**What you are asked to do:** Each line of the listing below, from the very first to the one that contains "Se -11.138 8.34 17.012", is to be retyped exactly as it stands.

====

Se -11.143 17.001 8.35
Sc -8.454 5.616 8.437
Sc -11.256 8.429 8.435
Sc -14.074 11.246 8.437
Sc -16.889 14.05 8.436
Se -8.351 2.901 8.528
Se -13.961 8.544 8.549
Se -11.362 11.143 8.546
Sc -5.62 14.069 8.453
Sc -8.435 16.882 8.453
Se -5.743 5.509 8.551
Se -2.687 8.568 8.563
Se -8.327 14.178 8.552
Ge -7.03 9.844 9.848
Ge -12.632 4.206 9.88
Ge -18.301 9.866 9.876
Ge -12.66 15.466 9.851
Se -8.348 5.496 11.145
Se -11.368 8.544 11.144
Se -13.963 11.142 11.148
Se -17.01 14.162 11.142
Se -5.732 14.182 11.149
Sc -8.464 2.786 11.24
Se -2.571 11.169 11.187
Se -8.324 16.773 11.151
Se -11.335 19.939 11.177
Se -11.173 2.559 11.337
Sc -14.075 8.43 11.253
Sc -11.254 11.25 11.257
Se -19.936 11.33 11.328
Sc -8.431 14.071 11.259
Sc -16.882 16.876 11.255
Sc -14.043 19.711 11.27
Se -14.183 5.728 11.36
Se -16.775 8.32 11.364
Se -5.499 8.338 11.367
Se -8.544 11.359 11.365
Se -11.138 13.956 11.37
Se -14.162 17.001 11.364
Ge -4.205 12.636 12.637
Ge -9.874 18.296 12.632
Ge -9.847 7.032 12.662
Ge -15.477 12.658 12.663
Se -19.819 13.934 13.948
Se -14.178 8.324 13.96
Se -11.146 11.358 13.967
Se -8.547 13.957 13.963
Se -16.766 16.991 13.958
Se -14.158 19.598 13.98
Sc -8.434 11.255 14.075
Sc -11.25 14.071 14.077
Sc -14.054 16.885 14.072
Sc -16.872 19.703 14.073
Se -11.364 5.498 14.163
Se -8.323 8.549 14.182
Se -17.01 11.141 14.166
Se -5.73 11.152 14.18
Se -13.957 14.18 14.18
Se -11.355 16.775 14.182
Ge -12.662 9.843 15.482
Ge -18.293 15.462 15.468
Se -8.324 11.148 16.776
Se -11.362 14.184 16.776
Se -13.959 16.772 16.772
Se -16.988 19.802 16.772
Sc -14.058 14.071 16.887
Sc -19.686 19.7 16.887
Se -11.138 8.34 17.012
Se -14.161 11.364 17.014
Se -16.765 13.951 16.998
Se -19.803 16.988 16.996
Ge -9.873 12.633 18.296
Ge -15.476 18.282 18.287
Se -14.156 13.977 19.606
Se -19.781 19.594 19.6
Sc -14.04 11.272 19.724
Sc -22.488 19.71 19.721
Se -16.988 16.77 19.803
Se -11.32 11.173 19.943

Si in place of one Sc atom (Ge8Sc15Se32Si, charge +1), relaxed in HSE06:
56
Lattice="0 11.2532 0 -11.2532 0 0 0 0 11.2532" pbc="T T T"
Sc -5.62 5.634 -0.001
Sc -2.788 8.464 0.044
Se -8.759 0.055 0.056
Se -11.195 2.49 0.053
Se -2.905 5.771 0.122
Se -5.482 8.35 0.124
Ge -4.206 1.391 1.385
Ge -9.86 7.044 1.386
Se -11.189 0.063 2.448
Se -8.567 2.684 2.648
Se -5.51 5.742 2.7
Sc -0.013 2.805 2.789
Sc -2.813 5.62 2.822
Sc -5.634 8.44 2.825
Se -2.902 8.352 2.754
Sc -8.447 11.239 2.793
Se -2.725 2.894 2.91
Se -0.116 5.492 2.917
Se -8.359 8.528 2.911
Se -5.76 11.136 2.919
Ge -7.045 4.208 4.204
Ge -1.38 9.871 4.207
Se -0.095 2.9 5.479
Se -2.705 5.495 5.516
Se -5.757 8.548 5.519
Se -8.351 11.158 5.483
Sc -2.801 2.798 5.622
Sc -0.001 5.62 5.626
Sc -8.454 8.45 5.623
Sc -5.63 11.252 5.628
Se -5.498 2.703 5.733
Se -8.55 5.753 5.733
Se -2.908 0.091 5.769
Se -11.161 8.341 5.77
Ge -9.867 1.386 7.048
Ge -4.203 7.048 7.045
Se -5.489 0.119 8.338
Se -2.89 2.725 8.333
Se -11.134 5.758 8.336
Se -8.528 8.358 8.333
Sc -5.613 2.817 8.428
Sc -8.435 5.635 8.428
Sc -2.801 0.015 8.459
Se -8.342 2.906 8.501
Se -5.735 5.517 8.55
Sc -11.238 8.447 8.461
Se -2.682 8.571 8.604
Se -0.061 11.187 8.788
Ge -1.389 4.208 9.864
Ge -7.044 9.862 9.862
Se -5.761 2.916 11.13
Se -8.336 5.489 11.13
Si -11.245 0.005 11.245
Sc -8.454 2.796 11.209
Se -0.046 8.772 11.199
Se -2.476 11.205 11.198

Si in place of one Sc atom (Ge8Sc15Se32Si, atomic moments summing to 0.6 μB), relaxed in HSE06:
56
Lattice="0 11.2532 0 -11.2532 0 0 0 0 11.2532" pbc="T T T"
Sc -5.63 5.623 0.001
Sc -2.785 8.464 0.015
Si -11.25 11.251 0.006
Se -8.689 0.064 0.096
Se -11.183 2.553 0.094
Se -2.92 5.757 0.109
Se -5.494 8.332 0.111
Ge -4.205 1.386 1.388
Ge -9.862 7.043 1.389
Se -11.165 0.081 2.554
Se -8.555 2.693 2.691
Se -5.503 5.747 2.696
Se -2.902 8.344 2.718
Sc -0.008 2.792 2.804
Sc -2.807 5.628 2.807
Sc -5.619 8.444 2.81
Sc -8.453 11.24 2.806
Se -2.717 2.915 2.926
Se -0.112 5.493 2.923
Se -8.33 8.533 2.929
Se -5.752 11.139 2.928
Ge -7.032 4.215 4.218
Ge -1.372 9.876 4.213
Se -0.101 2.929 5.501
Se -2.697 5.522 5.509
Se -5.727 8.553 5.513
Se -8.319 11.148 5.504
Sc -5.611 0.002 5.63
Sc -2.801 2.818 5.634
Sc -11.248 5.637 5.625
Sc -8.431 8.447 5.635
Se -5.502 2.704 5.748
Se -8.546 5.745 5.745
Se -2.903 0.117 5.766
Se -11.132 8.344 5.765
Ge -9.875 1.374 7.047
Ge -4.211 7.038 7.047
Se -5.482 0.116 8.331
Se -2.91 2.728 8.343
Se -11.136 5.764 8.327
Se -8.524 8.336 8.343
Sc -5.626 2.807 8.447
Sc -8.445 5.621 8.445
Sc -2.785 0.017 8.466
Se -8.348 2.898 8.534
Sc -11.233 8.46 8.465
Se -5.75 5.501 8.562
Se -2.685 8.564 8.567
Se -0.074 11.172 8.73
Ge -1.377 4.21 9.875
Ge -7.039 9.872 9.874
Se -5.763 2.915 11.144
Se -8.338 5.485 11.143
Sc -8.467 2.779 11.242
Se -0.068 8.683 11.173
Se -2.558 11.18 11.175

Si in place of one Sc atom (Ge8Sc15Se32Si, charge -1), relaxed in HSE06:
56
Lattice="0 11.2532 0 -11.2532 0 0 0 0 11.2532" pbc="T T T"
Sc -8.489 2.762 0.022
Si -0.008 11.244 0.04
Se -2.946 5.729 0.086
Se -5.524 8.309 0.086
Se -8.596 0.082 0.17
Se -11.169 2.65 0.167
Ge -4.205 1.386 1.39
Ge -9.865 7.047 1.391
Se -11.128 0.124 2.723
Se -8.546 2.708 2.736
Se -5.509 5.746 2.679
Se -2.917 8.335 2.668
Sc -0.006 2.807 2.842
Sc -2.813 5.641 2.784
Sc -5.612 8.443 2.785
Sc -8.444 11.249 2.845
Se -0.119 5.524 2.93
Se -5.728 11.137 2.934
Se -2.711 2.943 2.951
Se -8.308 8.545 2.953
Ge -7.024 4.227 4.231
Ge -1.369 9.882 4.222
Se -0.119 2.98 5.544
Se -2.707 5.561 5.498
Se -5.691 8.547 5.5
Se -8.272 11.133 5.548
Sc -5.577 -0.001 5.629
Sc -2.807 2.851 5.648
Sc -0.001 5.674 5.625
Sc -8.401 8.444 5.649
Se -2.88 0.154 5.757
Se -5.51 2.7 5.755
Se -8.552 5.741 5.752
Se -11.097 8.37 5.756
Ge -9.894 1.357 7.043
Ge -4.222 7.03 7.051
Se -5.48 0.105 8.317
Se -11.147 5.766 8.314
Se -2.938 2.736 8.353
Se -8.516 8.308 8.352
Sc -2.777 0.024 8.469
Sc -5.648 2.786 8.458
Sc -8.466 5.6 8.455
Sc -11.227 8.469 8.468
Se -2.684 8.567 8.527
Se -8.372 2.876 8.554
Se -5.78 5.472 8.561
Se -0.095 11.152 8.669
Ge -1.368 4.209 9.885
Ge -7.043 9.884 9.883
Se -5.771 2.902 11.149
Se -8.353 5.48 11.146
Se -0.108 8.559 11.141
Se -2.685 11.143 11.141
Sc -5.654 5.601 11.24
Sc -2.799 8.453 11.23

As in place of one Se atom (AsGe8Sc16Se31, charge -1), relaxed in r2SCAN+rVV10:
56
Lattice="0 11.2532 0 -11.2532 0 0 0 0 11.2532" pbc="T T T"
Sc -11.238 0.022 0.008
Sc -2.805 8.456 0.004
Se -8.535 0.126 0.115
Se -11.126 2.724 0.114
Sc -8.409 2.842 0.075
Se -2.908 5.747 0.088
Se -5.513 8.343 0.087
Ge -4.223 1.419 1.418
Ge -9.835 7.03 1.416
Se -11.125 0.136 2.697
Se -5.524 5.729 2.65
Se -2.934 8.329 2.699
Sc -8.415 0.089 2.829
Sc -11.165 2.847 2.83
As -8.492 2.76 2.75
Sc -2.838 5.618 2.793
Sc -5.646 8.413 2.792
Se -2.681 2.919 2.906
Se -0.144 5.552 2.937
Se -8.347 8.571 2.912
Se -5.713 11.107 2.93
Ge -7.072 4.183 4.173
Ge -1.399 9.854 4.198
Se -0.139 2.934 5.542
Se -2.739 5.511 5.505
Se -5.747 8.515 5.502
Se -8.325 11.115 5.539
Sc -2.84 2.8 5.599
Sc -0.024 5.634 5.63
Sc -8.459 8.413 5.608
Sc -5.624 11.231 5.621
Se -2.913 0.09 5.736
Se -5.532 2.663 5.712
Se -8.593 5.722 5.718
Se -11.165 8.342 5.748
Ge -9.834 1.419 7.023
Ge -4.224 7.034 7.028
Se -5.502 0.096 8.325
Se -2.934 2.703 8.304
Se -11.159 5.751 8.336
Se -8.552 8.319 8.315
Sc -2.803 0.004 8.442
Sc -5.641 2.799 8.406
Sc -8.453 5.611 8.411
Se -5.746 5.506 8.516
Sc -11.251 8.453 8.452
Se -8.336 2.917 8.564
Se -2.696 8.559 8.561
Se -0.102 11.154 8.558
Ge -1.407 4.205 9.84
Ge -7.049 9.85 9.839
Se -5.699 2.93 11.109
Se -8.318 5.55 11.111
Se -2.696 11.163 11.148
Sc -5.619 5.632 11.228
Se -0.099 8.565 11.156

Relaxed structures: amorphous SiO2/HfO2 with an oxide layer of 75% Mo and 25% Y

Each slab has the added oxide between SiO2 below and HfO2 above. Learned potentials melted, quenched and relaxed it. DFT then relaxed only its middle, for up to 12 steps.

A slab (Hf24Mo6O117Si24Y2), relaxed in r2SCAN:
173
Lattice="10.5 0 0 0 10.5 0 0 0 31" pbc="T T F"
O 8.393 4.509 5.404
O 8.244 7.063 5.394
O 7.973 9.884 5.478
O 0.347 5.81 5.615
O 7.394 2.097 5.746
O 5.726 4.216 5.879
O 3.001 4.612 5.908
Si 9.213 5.822 5.93
O 9.852 1.128 6.082
Si 7.237 3.66 6.182
Si 8.273 8.459 6.235
Si 8.248 0.815 6.254
O 0.649 3.451 6.325
Si 1.443 4.853 6.418
O 4.195 2.248 6.515
Si 4.308 3.884 6.602
O 9.821 8.393 6.672
Si 0.405 1.994 6.962
O 1.873 1.411 7.213
O 1.326 9.439 7.482
Si 3.43 1.327 7.602
O 9.158 5.789 7.557
O 7.431 8.527 7.65
O 3.8 10.243 7.707
O 7.784 0.582 7.808
O 7.485 3.846 7.795
O 1.698 5.361 7.949
Si 0.031 8.687 8.074
O 4.382 4.26 8.206
O 3.086 7.684 8.269
Si 2.68 9.255 8.33
O 10.147 2.132 8.357
Si 8.338 4.94 8.653
Si 7.905 9.722 8.689
Si 1.965 6.646 8.888
O 0.535 7.417 8.945
O 9.495 9.501 9.019
O 3.798 1.893 9.074
Si 4.433 3.322 9.545
O 7.286 5.727 9.604
O 9.324 4.234 9.683
Si 10.102 2.834 9.815
O 2.474 9.766 9.852
O 6.942 9.805 9.954
O 5.921 3.519 10.211
O 1.062 3.297 10.327
O 2.15 5.952 10.362
O 9.278 1.881 10.828
O 3.527 3.816 10.757
Si 6.559 4.893 10.801
Si 2.053 4.384 11.008
O 0.587 0.212 11.409
Si 1.995 9.94 11.394
O 5.47 5.878 11.493
Si 7.084 9.688 11.556
Si 9.666 0.715 11.903
O 8.63 9.968 11.914
O 7.646 4.611 11.996
O 6.569 8.224 11.98
O 1.87 8.495 12.025
O 2.981 0.462 12.224
O 6.198 0.292 12.321
O 1.8 4.669 12.544
Si 5.77 6.995 12.635
Y 2.163 6.716 12.984
O 9.728 5.989 13.164
O 4.36 7.345 13.343
O 9.67 1.378 13.375
Mo 8.308 5.213 13.653
O 6.809 6.343 13.732
Si 3.151 0.805 13.793
Si 6.002 0.495 13.924
O 4.649 1.393 14.084
O 8.464 3.496 14.231
O 2.101 1.927 14.383
O 10.488 9.357 14.424
O 7.28 1.23 14.559
Si 8.753 1.899 14.593
O 5.771 9.564 14.645
O 2.955 9.94 14.628
O 2.112 7.499 15.103
Hf 4.212 8.506 15.184
O 0.377 4.131 15.474
O 3.103 4.417 15.632
O 8.538 5.707 15.569
Mo 1.78 3.205 15.706
Mo 0.789 8.652 15.73
O 4.711 6.497 15.889
O 9.458 1.802 16.017
O 10.054 7.674 16.574
O 1.389 9.887 16.864
Mo 4.091 5.416 17.098
O 4.121 8.872 17.098
O 4.871 3.567 17.226
Mo 9.062 5.951 17.294
O 1.782 2.621 17.353
O 6.947 1.76 17.476
O 2.655 6.014 17.87
O 8.141 4.44 18.022
Y 9.167 2.294 18.063
O 0.093 5.663 18.099
O 7.953 6.946 18.216
O 4.106 1.168 18.299
Mo 5.524 2.249 18.3
O 5.215 5.859 18.425
Hf 2.981 9.759 18.378
O 1.72 8.352 19.018
O 9.163 0.432 19.314
O 1.518 0.537 19.251
O 0.088 3.401 19.364
Hf 6.892 5.497 19.527
O 5.828 3.557 19.613
O 6.205 0.754 19.824
Hf 1.529 6.41 19.783
Hf 1.775 2.439 19.902
Hf 0.177 9.563 19.901
O 2.871 4.206 20.021
O 10.235 7.544 20.061
O 4.064 9.376 20.128
O 6.742 7.448 20.317
O 8.538 5.416 20.648
O 8.412 2.565 20.7
Hf 7.899 0.729 20.896
O 3.075 6.905 20.879
O 3.399 1.912 21.041
Hf 4.445 3.803 21.232
Hf 9.84 3.901 21.201
Hf 8.619 7.451 21.229
Hf 4.858 7.682 21.193
Hf 4.73 0.462 21.252
O 5.493 5.585 21.367
O 8.861 9.463 21.366
O 0.707 5.54 21.556
O 1.074 9.675 21.584
O 0.803 2.437 21.667
O 5.765 2.221 21.785
O 5.787 9.351 22.049
O 7.692 6.686 22.827
O 10.042 7.574 22.956
O 9.598 3.631 23.196
O 4.432 4.01 23.299
O 7.063 0.628 23.408
O 9.77 0.733 23.437
O 6.961 4.075 23.418
O 4.5 7.48 23.424
Hf 0.357 9.54 23.373
O 4.45 0.63 23.459
O 1.678 4.103 23.642
Hf 1.009 6.099 23.625
Hf 5.94 2.357 23.795
Hf 6.046 5.89 23.825
Hf 0.608 2.301 23.902
O 1.75 0.444 23.967
Hf 5.847 9.569 24.138
O 1.772 8.047 24.172
Hf 8.621 7.311 24.497
O 6.645 7.838 24.627
Hf 8.532 4.003 24.82
O 9.925 5.736 24.832
Hf 3.226 4.106 24.945
O 9.36 9.211 24.935
Hf 8.4 0.69 24.973
Hf 3.325 0.826 25.106
Hf 3.466 7.452 25.082
O 4.573 2.427 25.335
O 7.294 2.442 25.303
O 4.651 5.718 25.344
O 7.495 5.677 25.322
O 2.197 5.861 25.386
O 2.095 2.436 25.507
O 9.769 2.36 25.455
O 4.027 9.407 25.53
O 6.784 10.247 25.713

A slab (Hf24Mo6O117Si24Y2), relaxed in r2SCAN:
173
Lattice="10.5 0 0 0 10.5 0 0 0 30" pbc="T T F"
O 4.413 2.258 5.063
O 3.94 5.146 5.113
O 2.058 3.404 5.252
O 4.41 7.723 5.367
O 2.868 0.084 5.523
O 1.858 6.798 5.522
O 5.436 10.142 5.454
Si 3.628 3.621 5.597
O 9.622 7.086 5.571
O 7.02 7.79 5.729
Si 4.308 0.776 5.811
O 0.536 1.276 5.76
Si 3.434 6.524 5.849
O 0.703 9.109 5.941
Si 5.616 8.594 6.018
O 10.113 3.799 6.092
Si 0.883 2.815 6.181
O 7.891 5.193 6.201
Si 0.564 7.515 6.199
Si 8.194 6.815 6.322
Si 1.424 10.497 6.26
O 8.135 2.381 6.913
Si 8.693 3.921 6.866
O 3.928 3.719 7.186
O 4.317 1.161 7.403
O 3.536 6.479 7.459
O 5.439 8.671 7.635
O 1.507 2.741 7.697
O 0.491 7.145 7.795
O 1.609 0.13 7.882
O 6.822 0.281 7.931
O 8.406 7.182 7.903
Si 4.563 2.6 8.14
Si 7.302 1.797 8.197
O 6.127 2.892 8.238
O 8.848 4.271 8.426
Si 1.221 1.483 8.684
Si 9.74 7.282 8.841
Si 6.03 9.64 8.785
O 10.141 1.542 8.912
Si 3.289 6.858 8.997
O 2.463 8.292 9.063
O 9.72 8.708 9.641
O 4.65 10.111 9.561
O 7.806 1.774 9.74
O 4.098 2.658 9.652
O 2.813 5.586 9.889
O 9.806 6.074 9.948
O 6.937 8.952 9.911
Si 8.938 4.694 9.969
O 4.484 7.523 9.956
Si 3.611 8.951 10.045
O 1.918 1.516 10.162
Si 9.324 1.826 10.27
O 7.459 5.07 10.518
O 9.547 3.382 10.778
Si 3.197 2.223 10.902
Si 9.688 9.393 11.129
O 9.654 0.539 11.197
O 4.979 5.02 11.399
Si 3.352 5.109 11.363
O 2.976 9.385 11.43
Si 6.869 8.703 11.516
O 2.771 3.608 11.633
Si 6.449 5.582 11.663
O 6.481 7.18 11.902
O 0.508 8.833 11.861
O 4.013 1.302 11.96
O 8.39 8.936 11.989
O 5.843 9.759 12.19
O 2.884 6.126 12.55
Si 4.698 0.161 12.902
O 7.025 4.923 13.069
Mo 1.889 9.233 13.06
O 9.422 6.473 13.349
O 1.148 0.078 13.704
O 3.642 9.742 13.732
O 1.149 4.561 13.797
O 5.406 0.945 14.19
Mo 8.288 5.592 14.234
O 1.643 7.822 14.152
Mo 2.079 5.854 14.305
O 9.237 4.37 15.133
O 3.531 5.26 15.185
O 7.539 6.714 15.383
O 0.922 2.342 15.518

====

**Your response:**
Se -11.143 17.001 8.35
Sc -8.454 5.616 8.437
Sc -11.256 8.429 8.435
Sc -14.074 11.246 8.437
Sc -16.889 14.05 8.436
Se -8.351 2.901 8.528
Se -13.961 8.544 8.549
Se -11.362 11.143 8.546
Sc -5.62 14.069 8.453
Sc -8.435 16.882 8.453
Se -5.743 5.509 8.551
Se -2.687 8.568 8.563
Se -8.327 14.178 8.552
Ge -7.03 9.844 9.848
Ge -12.632 4.206 9.88
Ge -18.301 9.866 9.876
Ge -12.66 15.466 9.851
Se -8.348 5.496 11.145
Se -11.368 8.544 11.144
Se -13.963 11.142 11.148
Se -17.01 14.162 11.142
Se -5.732 14.182 11.149
Sc -8.464 2.786 11.24
Se -2.571 11.169 11.187
Se -8.324 16.773 11.151
Se -11.335 19.939 11.177
Se -11.173 2.559 11.337
Sc -14.075 8.43 11.253
Sc -11.254 11.25 11.257
Se -19.936 11.33 11.328
Sc -8.431 14.071 11.259
Sc -16.882 16.876 11.255
Sc -14.043 19.711 11.27
Se -14.183 5.728 11.36
Se -16.775 8.32 11.364
Se -5.499 8.338 11.367
Se -8.544 11.359 11.365
Se -11.138 13.956 11.37
Se -14.162 17.001 11.364
Ge -4.205 12.636 12.637
Ge -9.874 18.296 12.632
Ge -9.847 7.032 12.662
Ge -15.477 12.658 12.663
Se -19.819 13.934 13.948
Se -14.178 8.324 13.96
Se -11.146 11.358 13.967
Se -8.547 13.957 13.963
Se -16.766 16.991 13.958
Se -14.158 19.598 13.98
Sc -8.434 11.255 14.075
Sc -11.25 14.071 14.077
Sc -14.054 16.885 14.072
Sc -16.872 19.703 14.073
Se -11.364 5.498 14.163
Se -8.323 8.549 14.182
Se -17.01 11.141 14.166
Se -5.73 11.152 14.18
Se -13.957 14.18 14.18
Se -11.355 16.775 14.182
Ge -12.662 9.843 15.482
Ge -18.293 15.462 15.468
Se -8.324 11.148 16.776
Se -11.362 14.184 16.776
Se -13.959 16.772 16.772
Se -16.988 19.802 16.772
Sc -14.058 14.071 16.887
Sc -19.686 19.7 16.887
Se -11.138 8.34 17.012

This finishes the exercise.